▶ _Assigned task_
Look through the records below for the line holding "W-doped Cu(100) (one". Write it out exactly, with each following line through the line holding "Zr in place".
*** Opening Entries shown ***
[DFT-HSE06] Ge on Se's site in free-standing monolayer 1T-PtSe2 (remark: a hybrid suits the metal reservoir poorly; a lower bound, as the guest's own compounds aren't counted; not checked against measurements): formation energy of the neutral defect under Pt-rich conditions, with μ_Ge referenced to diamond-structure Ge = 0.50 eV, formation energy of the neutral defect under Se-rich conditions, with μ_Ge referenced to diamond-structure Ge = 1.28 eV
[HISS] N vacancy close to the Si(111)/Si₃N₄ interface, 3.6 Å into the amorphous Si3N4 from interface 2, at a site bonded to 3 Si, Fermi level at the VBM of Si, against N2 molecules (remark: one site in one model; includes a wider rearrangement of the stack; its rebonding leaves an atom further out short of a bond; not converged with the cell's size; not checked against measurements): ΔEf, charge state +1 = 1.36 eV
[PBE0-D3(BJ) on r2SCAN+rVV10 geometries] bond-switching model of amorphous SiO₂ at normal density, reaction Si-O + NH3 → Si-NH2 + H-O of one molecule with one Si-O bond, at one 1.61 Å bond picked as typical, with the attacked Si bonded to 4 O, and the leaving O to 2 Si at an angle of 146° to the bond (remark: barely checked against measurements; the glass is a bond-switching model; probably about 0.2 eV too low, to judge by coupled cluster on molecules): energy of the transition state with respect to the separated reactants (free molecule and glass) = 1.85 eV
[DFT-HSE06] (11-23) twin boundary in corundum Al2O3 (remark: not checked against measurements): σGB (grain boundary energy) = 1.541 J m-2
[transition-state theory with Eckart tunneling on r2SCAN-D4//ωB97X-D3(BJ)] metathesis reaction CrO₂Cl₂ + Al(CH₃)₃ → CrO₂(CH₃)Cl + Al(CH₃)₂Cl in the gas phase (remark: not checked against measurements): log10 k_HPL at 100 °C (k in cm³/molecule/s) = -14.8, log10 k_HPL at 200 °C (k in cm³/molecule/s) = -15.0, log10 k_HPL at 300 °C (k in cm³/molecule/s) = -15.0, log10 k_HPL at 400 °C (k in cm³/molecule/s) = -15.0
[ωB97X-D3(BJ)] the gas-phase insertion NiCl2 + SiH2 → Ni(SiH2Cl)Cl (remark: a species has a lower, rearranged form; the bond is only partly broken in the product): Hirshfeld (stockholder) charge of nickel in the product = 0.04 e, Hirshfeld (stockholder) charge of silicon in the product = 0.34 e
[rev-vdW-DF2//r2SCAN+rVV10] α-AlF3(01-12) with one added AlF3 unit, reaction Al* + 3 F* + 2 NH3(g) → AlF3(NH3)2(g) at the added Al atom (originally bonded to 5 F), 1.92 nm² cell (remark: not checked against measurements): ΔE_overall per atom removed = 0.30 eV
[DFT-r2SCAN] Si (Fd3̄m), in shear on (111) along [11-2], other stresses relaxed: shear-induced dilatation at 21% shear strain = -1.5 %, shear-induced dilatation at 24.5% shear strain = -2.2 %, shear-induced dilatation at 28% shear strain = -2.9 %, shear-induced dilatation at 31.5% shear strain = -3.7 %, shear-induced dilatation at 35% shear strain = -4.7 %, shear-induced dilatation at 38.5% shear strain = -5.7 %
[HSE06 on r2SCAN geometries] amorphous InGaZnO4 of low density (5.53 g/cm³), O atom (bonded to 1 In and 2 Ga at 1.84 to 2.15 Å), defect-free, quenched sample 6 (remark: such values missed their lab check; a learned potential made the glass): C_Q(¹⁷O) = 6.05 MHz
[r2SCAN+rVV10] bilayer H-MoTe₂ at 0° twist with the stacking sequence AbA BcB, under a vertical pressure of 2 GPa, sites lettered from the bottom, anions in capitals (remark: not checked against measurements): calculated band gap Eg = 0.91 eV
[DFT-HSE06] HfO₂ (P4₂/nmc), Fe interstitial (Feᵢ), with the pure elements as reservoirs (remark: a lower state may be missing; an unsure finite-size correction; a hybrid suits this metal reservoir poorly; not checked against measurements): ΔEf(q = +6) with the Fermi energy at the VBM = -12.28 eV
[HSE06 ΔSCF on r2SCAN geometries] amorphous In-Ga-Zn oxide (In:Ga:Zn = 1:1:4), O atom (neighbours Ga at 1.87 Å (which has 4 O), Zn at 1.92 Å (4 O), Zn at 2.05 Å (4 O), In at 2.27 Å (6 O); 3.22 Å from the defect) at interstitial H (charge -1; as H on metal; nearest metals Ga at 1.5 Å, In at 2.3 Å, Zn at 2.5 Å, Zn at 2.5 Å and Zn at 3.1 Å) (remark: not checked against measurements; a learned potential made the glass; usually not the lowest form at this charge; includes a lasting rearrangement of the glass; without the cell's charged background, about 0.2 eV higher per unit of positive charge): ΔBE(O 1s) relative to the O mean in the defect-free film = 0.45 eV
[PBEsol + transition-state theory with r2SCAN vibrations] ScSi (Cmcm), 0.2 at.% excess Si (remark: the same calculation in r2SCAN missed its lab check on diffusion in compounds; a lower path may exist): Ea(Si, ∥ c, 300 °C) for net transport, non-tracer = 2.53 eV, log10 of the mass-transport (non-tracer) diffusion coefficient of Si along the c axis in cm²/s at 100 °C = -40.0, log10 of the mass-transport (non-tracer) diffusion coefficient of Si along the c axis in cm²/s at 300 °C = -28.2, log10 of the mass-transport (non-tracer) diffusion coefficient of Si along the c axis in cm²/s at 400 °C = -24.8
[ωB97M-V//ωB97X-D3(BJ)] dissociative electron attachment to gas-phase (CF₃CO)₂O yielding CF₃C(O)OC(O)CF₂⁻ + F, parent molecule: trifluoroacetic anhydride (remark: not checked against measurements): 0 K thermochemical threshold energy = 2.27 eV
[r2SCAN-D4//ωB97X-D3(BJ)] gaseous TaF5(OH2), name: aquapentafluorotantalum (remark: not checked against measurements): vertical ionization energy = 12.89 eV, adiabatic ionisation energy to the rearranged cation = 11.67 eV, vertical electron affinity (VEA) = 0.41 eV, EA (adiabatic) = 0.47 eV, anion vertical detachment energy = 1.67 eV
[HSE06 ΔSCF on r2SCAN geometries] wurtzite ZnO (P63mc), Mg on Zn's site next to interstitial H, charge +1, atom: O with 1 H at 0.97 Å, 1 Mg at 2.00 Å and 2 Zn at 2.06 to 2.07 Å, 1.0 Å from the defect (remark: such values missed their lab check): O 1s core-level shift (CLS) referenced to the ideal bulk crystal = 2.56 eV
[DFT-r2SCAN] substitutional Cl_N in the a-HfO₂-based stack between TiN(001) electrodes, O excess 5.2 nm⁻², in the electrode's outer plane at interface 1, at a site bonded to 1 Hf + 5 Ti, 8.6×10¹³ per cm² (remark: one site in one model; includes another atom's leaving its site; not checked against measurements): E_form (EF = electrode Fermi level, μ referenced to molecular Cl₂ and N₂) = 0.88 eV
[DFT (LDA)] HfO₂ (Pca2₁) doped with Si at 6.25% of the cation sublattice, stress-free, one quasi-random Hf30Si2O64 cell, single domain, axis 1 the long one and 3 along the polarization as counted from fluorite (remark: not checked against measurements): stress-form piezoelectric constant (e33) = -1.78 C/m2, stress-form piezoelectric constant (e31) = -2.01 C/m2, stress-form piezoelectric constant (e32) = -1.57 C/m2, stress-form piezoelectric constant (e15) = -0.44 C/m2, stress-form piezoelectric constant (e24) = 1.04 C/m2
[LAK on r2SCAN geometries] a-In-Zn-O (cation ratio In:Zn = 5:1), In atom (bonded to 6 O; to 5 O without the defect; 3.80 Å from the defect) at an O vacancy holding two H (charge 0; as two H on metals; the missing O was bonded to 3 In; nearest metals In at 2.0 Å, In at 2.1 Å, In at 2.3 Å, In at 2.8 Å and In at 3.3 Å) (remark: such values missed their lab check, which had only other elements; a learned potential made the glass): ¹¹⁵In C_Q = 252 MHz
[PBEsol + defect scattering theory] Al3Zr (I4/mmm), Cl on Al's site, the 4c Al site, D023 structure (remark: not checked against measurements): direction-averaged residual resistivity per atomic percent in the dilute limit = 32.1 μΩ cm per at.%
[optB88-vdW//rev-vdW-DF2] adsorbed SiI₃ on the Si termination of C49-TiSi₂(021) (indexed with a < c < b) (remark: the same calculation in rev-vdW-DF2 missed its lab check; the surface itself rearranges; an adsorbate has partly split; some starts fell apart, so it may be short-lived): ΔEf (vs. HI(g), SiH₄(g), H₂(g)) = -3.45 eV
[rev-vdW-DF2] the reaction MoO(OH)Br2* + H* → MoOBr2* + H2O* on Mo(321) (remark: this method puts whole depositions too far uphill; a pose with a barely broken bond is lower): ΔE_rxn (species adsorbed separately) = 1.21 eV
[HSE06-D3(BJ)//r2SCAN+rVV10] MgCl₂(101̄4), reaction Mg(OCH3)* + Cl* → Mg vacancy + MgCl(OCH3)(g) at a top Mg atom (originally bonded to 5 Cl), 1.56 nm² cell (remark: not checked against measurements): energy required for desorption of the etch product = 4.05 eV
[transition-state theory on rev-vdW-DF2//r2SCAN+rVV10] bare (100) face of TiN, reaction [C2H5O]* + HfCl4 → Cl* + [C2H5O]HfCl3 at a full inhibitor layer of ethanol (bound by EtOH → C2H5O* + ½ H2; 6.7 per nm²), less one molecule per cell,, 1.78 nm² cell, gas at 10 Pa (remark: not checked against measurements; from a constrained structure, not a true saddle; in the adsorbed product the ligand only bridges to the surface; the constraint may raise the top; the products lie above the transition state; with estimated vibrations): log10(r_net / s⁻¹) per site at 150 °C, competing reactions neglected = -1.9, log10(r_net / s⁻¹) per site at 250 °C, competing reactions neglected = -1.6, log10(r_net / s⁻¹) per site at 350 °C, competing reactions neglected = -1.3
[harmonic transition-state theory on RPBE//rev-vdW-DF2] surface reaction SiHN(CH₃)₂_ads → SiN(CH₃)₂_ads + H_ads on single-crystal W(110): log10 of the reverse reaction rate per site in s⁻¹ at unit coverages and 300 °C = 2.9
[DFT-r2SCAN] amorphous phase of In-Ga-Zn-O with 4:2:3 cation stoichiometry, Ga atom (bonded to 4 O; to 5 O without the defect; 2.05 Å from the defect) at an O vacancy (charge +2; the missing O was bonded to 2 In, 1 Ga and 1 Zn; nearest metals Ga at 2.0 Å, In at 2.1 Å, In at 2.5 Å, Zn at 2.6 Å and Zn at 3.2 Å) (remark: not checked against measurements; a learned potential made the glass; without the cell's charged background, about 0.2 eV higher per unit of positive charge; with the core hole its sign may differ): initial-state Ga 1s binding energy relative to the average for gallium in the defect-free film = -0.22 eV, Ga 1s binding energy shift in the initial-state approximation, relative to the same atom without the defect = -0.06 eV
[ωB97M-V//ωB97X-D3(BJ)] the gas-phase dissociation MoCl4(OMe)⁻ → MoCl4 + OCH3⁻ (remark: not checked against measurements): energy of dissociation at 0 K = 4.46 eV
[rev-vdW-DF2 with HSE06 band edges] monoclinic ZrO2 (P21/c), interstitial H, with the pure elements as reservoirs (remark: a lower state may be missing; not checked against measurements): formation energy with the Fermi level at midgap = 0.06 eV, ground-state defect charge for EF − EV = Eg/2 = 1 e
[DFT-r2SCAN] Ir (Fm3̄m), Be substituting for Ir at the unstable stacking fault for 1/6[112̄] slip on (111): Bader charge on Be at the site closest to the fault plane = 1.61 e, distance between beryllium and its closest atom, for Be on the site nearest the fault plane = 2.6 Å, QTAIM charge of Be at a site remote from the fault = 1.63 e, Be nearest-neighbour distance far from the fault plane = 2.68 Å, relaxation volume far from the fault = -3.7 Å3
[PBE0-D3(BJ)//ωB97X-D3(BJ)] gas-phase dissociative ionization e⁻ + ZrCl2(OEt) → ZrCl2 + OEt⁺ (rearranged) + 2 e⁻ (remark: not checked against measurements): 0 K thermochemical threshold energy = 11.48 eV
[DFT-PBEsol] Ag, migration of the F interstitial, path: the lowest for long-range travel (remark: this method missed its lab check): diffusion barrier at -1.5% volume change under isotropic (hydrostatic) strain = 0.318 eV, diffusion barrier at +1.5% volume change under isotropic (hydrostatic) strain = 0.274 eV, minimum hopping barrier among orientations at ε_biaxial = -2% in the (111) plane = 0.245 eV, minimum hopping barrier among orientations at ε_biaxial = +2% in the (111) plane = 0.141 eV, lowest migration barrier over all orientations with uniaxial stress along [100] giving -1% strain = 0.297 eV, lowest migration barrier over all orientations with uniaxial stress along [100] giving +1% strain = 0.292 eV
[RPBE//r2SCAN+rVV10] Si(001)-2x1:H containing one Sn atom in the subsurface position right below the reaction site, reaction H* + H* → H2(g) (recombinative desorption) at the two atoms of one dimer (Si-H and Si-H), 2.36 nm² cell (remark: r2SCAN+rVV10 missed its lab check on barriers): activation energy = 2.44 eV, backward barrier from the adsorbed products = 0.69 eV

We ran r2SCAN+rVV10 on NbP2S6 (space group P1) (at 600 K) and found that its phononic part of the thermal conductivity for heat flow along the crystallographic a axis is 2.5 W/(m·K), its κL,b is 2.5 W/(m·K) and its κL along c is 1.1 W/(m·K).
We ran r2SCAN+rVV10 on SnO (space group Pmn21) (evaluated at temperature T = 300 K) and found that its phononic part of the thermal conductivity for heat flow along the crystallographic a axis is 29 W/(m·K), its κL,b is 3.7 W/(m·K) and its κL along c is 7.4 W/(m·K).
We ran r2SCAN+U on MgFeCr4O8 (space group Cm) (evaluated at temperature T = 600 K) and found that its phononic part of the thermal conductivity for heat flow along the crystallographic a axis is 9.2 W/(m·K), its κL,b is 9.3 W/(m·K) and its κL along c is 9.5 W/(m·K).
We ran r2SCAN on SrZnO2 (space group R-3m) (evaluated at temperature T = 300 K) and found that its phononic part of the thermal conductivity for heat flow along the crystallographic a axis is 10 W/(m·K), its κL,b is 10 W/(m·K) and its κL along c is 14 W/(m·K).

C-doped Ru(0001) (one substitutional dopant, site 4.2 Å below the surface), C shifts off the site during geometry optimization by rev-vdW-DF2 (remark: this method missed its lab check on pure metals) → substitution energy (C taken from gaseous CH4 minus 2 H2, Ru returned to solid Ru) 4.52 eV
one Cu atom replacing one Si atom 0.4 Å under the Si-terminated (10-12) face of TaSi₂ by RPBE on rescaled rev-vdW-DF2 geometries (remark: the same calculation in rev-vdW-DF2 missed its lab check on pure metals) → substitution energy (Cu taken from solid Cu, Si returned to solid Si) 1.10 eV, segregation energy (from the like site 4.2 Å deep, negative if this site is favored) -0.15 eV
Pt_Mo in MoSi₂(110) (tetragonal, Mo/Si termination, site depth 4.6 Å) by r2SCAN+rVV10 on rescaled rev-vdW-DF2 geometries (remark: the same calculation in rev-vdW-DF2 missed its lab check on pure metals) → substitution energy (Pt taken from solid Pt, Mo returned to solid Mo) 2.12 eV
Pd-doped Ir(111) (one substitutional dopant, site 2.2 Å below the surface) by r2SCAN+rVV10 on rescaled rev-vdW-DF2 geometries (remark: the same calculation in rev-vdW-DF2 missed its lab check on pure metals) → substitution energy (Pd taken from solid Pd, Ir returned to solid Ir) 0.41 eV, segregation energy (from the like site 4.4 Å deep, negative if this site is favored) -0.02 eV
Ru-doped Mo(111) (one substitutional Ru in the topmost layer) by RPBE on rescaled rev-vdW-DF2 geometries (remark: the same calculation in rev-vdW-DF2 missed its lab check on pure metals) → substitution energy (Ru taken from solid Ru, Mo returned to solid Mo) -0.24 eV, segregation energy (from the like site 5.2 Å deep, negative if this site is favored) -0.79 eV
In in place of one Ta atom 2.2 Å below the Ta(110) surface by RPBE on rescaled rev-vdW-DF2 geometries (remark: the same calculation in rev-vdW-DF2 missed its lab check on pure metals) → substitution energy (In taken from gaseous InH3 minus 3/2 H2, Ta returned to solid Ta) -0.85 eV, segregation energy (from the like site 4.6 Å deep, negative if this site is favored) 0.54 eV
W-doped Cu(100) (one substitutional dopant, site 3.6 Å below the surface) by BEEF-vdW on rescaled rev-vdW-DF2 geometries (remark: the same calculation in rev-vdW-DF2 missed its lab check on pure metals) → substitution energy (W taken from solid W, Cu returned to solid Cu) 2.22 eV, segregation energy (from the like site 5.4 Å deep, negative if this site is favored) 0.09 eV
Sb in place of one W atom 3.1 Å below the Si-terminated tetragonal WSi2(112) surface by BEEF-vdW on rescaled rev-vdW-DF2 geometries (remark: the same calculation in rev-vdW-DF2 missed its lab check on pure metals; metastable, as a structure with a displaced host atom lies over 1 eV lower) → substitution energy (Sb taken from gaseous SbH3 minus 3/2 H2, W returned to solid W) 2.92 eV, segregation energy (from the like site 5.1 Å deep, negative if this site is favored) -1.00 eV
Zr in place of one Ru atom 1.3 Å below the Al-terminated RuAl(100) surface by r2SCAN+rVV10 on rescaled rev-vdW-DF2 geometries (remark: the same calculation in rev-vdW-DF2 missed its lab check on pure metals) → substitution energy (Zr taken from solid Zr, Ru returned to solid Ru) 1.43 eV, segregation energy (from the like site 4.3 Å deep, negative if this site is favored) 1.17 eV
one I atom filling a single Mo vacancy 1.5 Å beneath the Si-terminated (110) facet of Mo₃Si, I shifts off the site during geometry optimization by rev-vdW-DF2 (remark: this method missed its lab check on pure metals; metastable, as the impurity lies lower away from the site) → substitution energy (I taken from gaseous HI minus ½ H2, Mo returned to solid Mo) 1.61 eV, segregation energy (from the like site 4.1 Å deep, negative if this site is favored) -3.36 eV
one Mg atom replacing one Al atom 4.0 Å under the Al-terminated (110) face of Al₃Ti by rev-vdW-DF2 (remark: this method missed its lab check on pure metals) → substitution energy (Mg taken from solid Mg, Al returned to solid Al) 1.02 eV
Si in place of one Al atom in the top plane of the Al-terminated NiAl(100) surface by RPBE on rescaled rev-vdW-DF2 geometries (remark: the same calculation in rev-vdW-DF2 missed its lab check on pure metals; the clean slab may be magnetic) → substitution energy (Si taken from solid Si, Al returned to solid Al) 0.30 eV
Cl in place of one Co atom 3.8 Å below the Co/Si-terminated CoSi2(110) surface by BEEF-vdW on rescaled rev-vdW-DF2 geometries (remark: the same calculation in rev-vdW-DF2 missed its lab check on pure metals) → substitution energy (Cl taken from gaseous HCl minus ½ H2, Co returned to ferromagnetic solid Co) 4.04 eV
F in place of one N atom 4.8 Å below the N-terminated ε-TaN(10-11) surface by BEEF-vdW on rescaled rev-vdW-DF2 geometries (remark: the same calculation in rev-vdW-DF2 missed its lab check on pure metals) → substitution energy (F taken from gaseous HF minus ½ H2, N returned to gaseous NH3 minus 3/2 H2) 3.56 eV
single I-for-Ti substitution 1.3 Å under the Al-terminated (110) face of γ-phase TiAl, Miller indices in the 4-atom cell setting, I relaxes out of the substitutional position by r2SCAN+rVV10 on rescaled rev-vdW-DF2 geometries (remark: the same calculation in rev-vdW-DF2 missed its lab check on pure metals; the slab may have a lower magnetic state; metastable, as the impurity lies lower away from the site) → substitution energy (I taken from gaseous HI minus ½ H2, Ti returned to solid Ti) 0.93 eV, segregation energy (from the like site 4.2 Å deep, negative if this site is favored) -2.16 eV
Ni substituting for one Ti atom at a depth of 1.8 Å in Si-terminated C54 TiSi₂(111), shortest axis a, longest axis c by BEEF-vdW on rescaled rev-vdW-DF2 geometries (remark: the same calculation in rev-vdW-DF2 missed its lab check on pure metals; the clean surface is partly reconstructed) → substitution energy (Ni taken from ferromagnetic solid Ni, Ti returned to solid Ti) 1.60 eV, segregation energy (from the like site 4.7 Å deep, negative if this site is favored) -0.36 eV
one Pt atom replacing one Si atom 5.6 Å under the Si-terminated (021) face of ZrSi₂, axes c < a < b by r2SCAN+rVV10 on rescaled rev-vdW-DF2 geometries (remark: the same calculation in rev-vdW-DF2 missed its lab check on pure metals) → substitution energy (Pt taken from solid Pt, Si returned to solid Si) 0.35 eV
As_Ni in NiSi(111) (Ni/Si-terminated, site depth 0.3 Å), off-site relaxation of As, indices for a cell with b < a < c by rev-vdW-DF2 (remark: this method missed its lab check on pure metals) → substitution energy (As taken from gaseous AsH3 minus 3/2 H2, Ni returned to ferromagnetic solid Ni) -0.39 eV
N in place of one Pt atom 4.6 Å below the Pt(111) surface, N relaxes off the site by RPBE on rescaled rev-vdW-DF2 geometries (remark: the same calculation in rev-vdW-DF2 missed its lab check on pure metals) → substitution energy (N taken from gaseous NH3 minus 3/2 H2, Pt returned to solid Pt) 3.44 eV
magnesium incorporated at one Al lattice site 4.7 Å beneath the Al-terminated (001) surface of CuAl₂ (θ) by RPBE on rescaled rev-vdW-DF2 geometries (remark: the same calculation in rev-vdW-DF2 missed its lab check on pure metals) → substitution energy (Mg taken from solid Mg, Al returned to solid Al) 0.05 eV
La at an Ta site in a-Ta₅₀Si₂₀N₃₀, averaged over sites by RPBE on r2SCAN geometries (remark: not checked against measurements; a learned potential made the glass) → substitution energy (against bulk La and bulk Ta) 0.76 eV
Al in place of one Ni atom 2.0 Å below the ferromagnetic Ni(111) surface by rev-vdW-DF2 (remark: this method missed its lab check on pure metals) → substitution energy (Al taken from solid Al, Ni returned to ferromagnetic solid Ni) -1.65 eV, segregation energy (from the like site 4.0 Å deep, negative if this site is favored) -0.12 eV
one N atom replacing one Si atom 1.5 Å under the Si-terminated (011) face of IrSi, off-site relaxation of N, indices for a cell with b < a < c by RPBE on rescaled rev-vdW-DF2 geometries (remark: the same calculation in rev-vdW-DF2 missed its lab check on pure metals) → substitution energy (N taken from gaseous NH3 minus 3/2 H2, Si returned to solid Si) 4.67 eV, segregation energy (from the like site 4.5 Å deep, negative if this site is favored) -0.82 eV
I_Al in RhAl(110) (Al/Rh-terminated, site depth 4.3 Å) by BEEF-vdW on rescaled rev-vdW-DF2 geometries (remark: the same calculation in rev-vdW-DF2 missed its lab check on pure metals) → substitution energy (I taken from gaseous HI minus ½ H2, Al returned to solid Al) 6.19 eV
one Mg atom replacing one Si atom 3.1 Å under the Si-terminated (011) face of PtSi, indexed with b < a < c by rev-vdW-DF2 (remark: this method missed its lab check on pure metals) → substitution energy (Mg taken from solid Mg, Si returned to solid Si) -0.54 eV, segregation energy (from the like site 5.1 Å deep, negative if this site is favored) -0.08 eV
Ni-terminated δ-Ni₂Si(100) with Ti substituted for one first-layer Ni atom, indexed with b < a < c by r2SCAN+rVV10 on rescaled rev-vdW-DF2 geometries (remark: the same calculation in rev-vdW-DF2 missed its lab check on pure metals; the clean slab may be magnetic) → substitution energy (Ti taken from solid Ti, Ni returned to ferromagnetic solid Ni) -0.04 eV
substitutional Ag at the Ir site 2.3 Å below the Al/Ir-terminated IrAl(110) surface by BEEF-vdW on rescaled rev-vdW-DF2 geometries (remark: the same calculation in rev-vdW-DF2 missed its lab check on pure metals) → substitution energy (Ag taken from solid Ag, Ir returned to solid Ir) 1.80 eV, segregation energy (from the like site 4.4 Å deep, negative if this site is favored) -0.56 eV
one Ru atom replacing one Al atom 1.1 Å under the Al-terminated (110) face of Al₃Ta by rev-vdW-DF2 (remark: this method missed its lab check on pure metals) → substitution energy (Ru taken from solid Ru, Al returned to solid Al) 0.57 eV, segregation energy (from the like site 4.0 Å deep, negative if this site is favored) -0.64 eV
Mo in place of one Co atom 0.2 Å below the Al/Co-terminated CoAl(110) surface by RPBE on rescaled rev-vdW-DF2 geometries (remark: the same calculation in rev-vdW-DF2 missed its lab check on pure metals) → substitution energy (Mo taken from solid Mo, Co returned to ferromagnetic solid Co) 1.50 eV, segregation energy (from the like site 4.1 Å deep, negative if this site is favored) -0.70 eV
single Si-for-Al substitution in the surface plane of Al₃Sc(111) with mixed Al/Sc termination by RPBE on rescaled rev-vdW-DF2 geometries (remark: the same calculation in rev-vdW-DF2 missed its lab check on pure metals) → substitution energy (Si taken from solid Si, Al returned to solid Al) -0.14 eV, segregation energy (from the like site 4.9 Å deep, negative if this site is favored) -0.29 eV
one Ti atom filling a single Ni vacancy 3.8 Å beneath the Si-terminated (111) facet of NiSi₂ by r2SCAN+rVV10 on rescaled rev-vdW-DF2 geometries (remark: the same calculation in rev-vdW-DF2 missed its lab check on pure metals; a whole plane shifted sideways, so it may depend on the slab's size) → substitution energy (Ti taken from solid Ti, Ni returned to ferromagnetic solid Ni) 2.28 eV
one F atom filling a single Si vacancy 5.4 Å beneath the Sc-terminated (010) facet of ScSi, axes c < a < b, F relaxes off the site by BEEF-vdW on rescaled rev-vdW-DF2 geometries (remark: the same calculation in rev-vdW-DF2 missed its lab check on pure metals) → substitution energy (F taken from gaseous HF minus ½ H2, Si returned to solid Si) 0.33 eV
*** Closing Entries shown ***
▶ _Task result_
W-doped Cu(100) (one substitutional dopant, site 3.6 Å below the surface) by BEEF-vdW on rescaled rev-vdW-DF2 geometries (remark: the same calculation in rev-vdW-DF2 missed its lab check on pure metals) → substitution energy (W taken from solid W, Cu returned to solid Cu) 2.22 eV, segregation energy (from the like site 5.4 Å deep, negative if this site is favored) 0.09 eV
Sb in place of one W atom 3.1 Å below the Si-terminated tetragonal WSi2(112) surface by BEEF-vdW on rescaled rev-vdW-DF2 geometries (remark: the same calculation in rev-vdW-DF2 missed its lab check on pure metals; metastable, as a structure with a displaced host atom lies over 1 eV lower) → substitution energy (Sb taken from gaseous SbH3 minus 3/2 H2, W returned to solid W) 2.92 eV, segregation energy (from the like site 5.1 Å deep, negative if this site is favored) -1.00 eV
Zr in place of one Ru atom 1.3 Å below the Al-terminated RuAl(100) surface by r2SCAN+rVV10 on rescaled rev-vdW-DF2 geometries (remark: the same calculation in rev-vdW-DF2 missed its lab check on pure metals) → substitution energy (Zr taken from solid Zr, Ru returned to solid Ru) 1.43 eV, segregation energy (from the like site 4.3 Å deep, negative if this site is favored) 1.17 eV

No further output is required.